- [Your objective] Please repeat the lines below exactly. Begin with the line containing "## tetragonal Ta₃Te₂" and go on through the line containing "γ_surf: 1.52 J m⁻²".

── Records to use ──

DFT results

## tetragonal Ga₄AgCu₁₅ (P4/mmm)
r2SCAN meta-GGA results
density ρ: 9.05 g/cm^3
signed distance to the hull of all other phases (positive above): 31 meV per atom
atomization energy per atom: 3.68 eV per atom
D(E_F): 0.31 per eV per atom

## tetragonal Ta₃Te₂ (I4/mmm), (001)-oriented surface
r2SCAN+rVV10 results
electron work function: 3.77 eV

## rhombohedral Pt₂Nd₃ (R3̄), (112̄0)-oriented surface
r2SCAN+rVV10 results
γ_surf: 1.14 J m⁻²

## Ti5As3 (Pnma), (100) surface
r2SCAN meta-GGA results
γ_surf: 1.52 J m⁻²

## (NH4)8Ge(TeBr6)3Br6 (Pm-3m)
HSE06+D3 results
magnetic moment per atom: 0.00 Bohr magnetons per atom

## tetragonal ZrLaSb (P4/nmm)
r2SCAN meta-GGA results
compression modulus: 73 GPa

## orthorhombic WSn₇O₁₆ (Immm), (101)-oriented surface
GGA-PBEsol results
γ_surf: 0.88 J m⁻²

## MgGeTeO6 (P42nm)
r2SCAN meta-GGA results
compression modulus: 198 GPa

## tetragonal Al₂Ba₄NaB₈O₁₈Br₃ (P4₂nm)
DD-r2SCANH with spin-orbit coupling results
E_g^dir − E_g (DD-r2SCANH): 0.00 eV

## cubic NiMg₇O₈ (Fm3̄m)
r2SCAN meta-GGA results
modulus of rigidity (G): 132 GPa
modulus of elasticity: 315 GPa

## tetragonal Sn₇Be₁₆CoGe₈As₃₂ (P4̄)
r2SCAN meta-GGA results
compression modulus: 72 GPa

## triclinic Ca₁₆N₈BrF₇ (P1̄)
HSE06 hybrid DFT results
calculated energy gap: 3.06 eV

───
── Records to use ──

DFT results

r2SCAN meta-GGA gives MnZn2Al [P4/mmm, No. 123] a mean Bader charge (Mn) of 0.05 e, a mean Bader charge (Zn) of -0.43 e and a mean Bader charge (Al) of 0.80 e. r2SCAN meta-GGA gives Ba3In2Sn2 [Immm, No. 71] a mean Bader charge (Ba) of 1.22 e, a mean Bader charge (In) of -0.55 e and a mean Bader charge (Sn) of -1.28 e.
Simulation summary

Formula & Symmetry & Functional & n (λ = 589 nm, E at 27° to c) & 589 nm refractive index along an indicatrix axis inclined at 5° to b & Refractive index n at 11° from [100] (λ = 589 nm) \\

───

- [Output below]
## tetragonal Ta₃Te₂ (I4/mmm), (001)-oriented surface
r2SCAN+rVV10 results
electron work function: 3.77 eV

## rhombohedral Pt₂Nd₃ (R3̄), (112̄0)-oriented surface
r2SCAN+rVV10 results
γ_surf: 1.14 J m⁻²

## Ti5As3 (Pnma), (100) surface
r2SCAN meta-GGA results
γ_surf: 1.52 J m⁻²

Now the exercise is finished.